Instructions to follow: Below is a set of records; print all of them exactly as written.

[Data items]
________________________

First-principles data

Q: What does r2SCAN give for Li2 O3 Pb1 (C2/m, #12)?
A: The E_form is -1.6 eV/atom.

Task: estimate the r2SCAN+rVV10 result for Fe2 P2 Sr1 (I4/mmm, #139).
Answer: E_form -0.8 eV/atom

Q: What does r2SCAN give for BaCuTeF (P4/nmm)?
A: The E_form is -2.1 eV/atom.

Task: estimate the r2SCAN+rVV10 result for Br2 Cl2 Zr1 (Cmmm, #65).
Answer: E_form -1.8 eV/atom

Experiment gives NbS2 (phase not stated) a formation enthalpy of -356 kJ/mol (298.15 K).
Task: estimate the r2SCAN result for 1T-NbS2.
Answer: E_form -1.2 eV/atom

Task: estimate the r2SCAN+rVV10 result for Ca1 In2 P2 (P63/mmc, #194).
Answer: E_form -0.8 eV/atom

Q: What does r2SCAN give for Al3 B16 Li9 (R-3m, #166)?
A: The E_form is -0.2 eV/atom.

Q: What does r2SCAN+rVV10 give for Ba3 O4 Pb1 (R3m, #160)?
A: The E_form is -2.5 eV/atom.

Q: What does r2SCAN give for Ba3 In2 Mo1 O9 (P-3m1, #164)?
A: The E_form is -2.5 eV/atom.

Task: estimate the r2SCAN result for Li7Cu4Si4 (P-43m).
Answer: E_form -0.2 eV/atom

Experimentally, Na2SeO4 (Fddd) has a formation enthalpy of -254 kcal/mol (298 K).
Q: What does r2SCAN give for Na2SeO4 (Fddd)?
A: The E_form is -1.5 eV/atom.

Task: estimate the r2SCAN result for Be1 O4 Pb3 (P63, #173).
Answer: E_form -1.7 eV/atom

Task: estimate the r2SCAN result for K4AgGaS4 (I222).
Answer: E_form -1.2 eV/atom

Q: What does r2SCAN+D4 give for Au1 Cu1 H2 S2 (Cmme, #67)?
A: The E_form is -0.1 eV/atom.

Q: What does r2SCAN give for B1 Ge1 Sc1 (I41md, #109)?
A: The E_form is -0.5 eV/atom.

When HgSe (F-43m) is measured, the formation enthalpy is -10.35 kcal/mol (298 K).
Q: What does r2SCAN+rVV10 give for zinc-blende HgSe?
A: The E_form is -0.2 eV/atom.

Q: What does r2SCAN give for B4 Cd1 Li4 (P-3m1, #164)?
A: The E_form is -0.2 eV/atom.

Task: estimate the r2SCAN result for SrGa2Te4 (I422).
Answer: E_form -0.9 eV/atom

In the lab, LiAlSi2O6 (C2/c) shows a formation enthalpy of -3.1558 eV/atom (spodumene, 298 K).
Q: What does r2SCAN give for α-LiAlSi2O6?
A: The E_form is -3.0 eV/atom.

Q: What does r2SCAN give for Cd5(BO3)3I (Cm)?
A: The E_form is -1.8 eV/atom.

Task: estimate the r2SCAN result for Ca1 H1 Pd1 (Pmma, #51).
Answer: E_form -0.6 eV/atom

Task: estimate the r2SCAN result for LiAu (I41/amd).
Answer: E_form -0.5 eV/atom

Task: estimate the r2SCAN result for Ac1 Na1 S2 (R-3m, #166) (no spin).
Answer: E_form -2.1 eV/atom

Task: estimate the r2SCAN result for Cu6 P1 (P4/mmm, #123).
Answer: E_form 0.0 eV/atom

________________________

Solution for this problem:
First-principles data

Q: What does r2SCAN give for Li2 O3 Pb1 (C2/m, #12)?
A: The E_form is -1.6 eV/atom.

Task: estimate the r2SCAN+rVV10 result for Fe2 P2 Sr1 (I4/mmm, #139).
Answer: E_form -0.8 eV/atom

Q: What does r2SCAN give for BaCuTeF (P4/nmm)?
A: The E_form is -2.1 eV/atom.

Task: estimate the r2SCAN+rVV10 result for Br2 Cl2 Zr1 (Cmmm, #65).
Answer: E_form -1.8 eV/atom

Experiment gives NbS2 (phase not stated) a formation enthalpy of -356 kJ/mol (298.15 K).
Task: estimate the r2SCAN result for 1T-NbS2.
Answer: E_form -1.2 eV/atom

Task: estimate the r2SCAN+rVV10 result for Ca1 In2 P2 (P63/mmc, #194).
Answer: E_form -0.8 eV/atom

Q: What does r2SCAN give for Al3 B16 Li9 (R-3m, #166)?
A: The E_form is -0.2 eV/atom.

Q: What does r2SCAN+rVV10 give for Ba3 O4 Pb1 (R3m, #160)?
A: The E_form is -2.5 eV/atom.

Q: What does r2SCAN give for Ba3 In2 Mo1 O9 (P-3m1, #164)?
A: The E_form is -2.5 eV/atom.

Task: estimate the r2SCAN result for Li7Cu4Si4 (P-43m).
Answer: E_form -0.2 eV/atom

Experimentally, Na2SeO4 (Fddd) has a formation enthalpy of -254 kcal/mol (298 K).
Q: What does r2SCAN give for Na2SeO4 (Fddd)?
A: The E_form is -1.5 eV/atom.

Task: estimate the r2SCAN result for Be1 O4 Pb3 (P63, #173).
Answer: E_form -1.7 eV/atom

Task: estimate the r2SCAN result for K4AgGaS4 (I222).
Answer: E_form -1.2 eV/atom

Q: What does r2SCAN+D4 give for Au1 Cu1 H2 S2 (Cmme, #67)?
A: The E_form is -0.1 eV/atom.

Q: What does r2SCAN give for B1 Ge1 Sc1 (I41md, #109)?
A: The E_form is -0.5 eV/atom.

When HgSe (F-43m) is measured, the formation enthalpy is -10.35 kcal/mol (298 K).
Q: What does r2SCAN+rVV10 give for zinc-blende HgSe?
A: The E_form is -0.2 eV/atom.

Q: What does r2SCAN give for B4 Cd1 Li4 (P-3m1, #164)?
A: The E_form is -0.2 eV/atom.

Task: estimate the r2SCAN result for SrGa2Te4 (I422).
Answer: E_form -0.9 eV/atom

In the lab, LiAlSi2O6 (C2/c) shows a formation enthalpy of -3.1558 eV/atom (spodumene, 298 K).
Q: What does r2SCAN give for α-LiAlSi2O6?
A: The E_form is -3.0 eV/atom.

Q: What does r2SCAN give for Cd5(BO3)3I (Cm)?
A: The E_form is -1.8 eV/atom.

Task: estimate the r2SCAN result for Ca1 H1 Pd1 (Pmma, #51).
Answer: E_form -0.6 eV/atom

Task: estimate the r2SCAN result for LiAu (I41/amd).
Answer: E_form -0.5 eV/atom

Task: estimate the r2SCAN result for Ac1 Na1 S2 (R-3m, #166) (no spin).
Answer: E_form -2.1 eV/atom

Task: estimate the r2SCAN result for Cu6 P1 (P4/mmm, #123).
Answer: E_form 0.0 eV/atom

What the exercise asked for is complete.